### Exercise requirements
Line by line, reproduce the material below exactly.

*** Exercise data

## BaAg₂GaAs in I4mm
DFT (LDA) results
net magnetic moment: 0.00 μB/atom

******

### Response area
## BaAg₂GaAs in I4mm
DFT (LDA) results
net magnetic moment: 0.00 μB/atom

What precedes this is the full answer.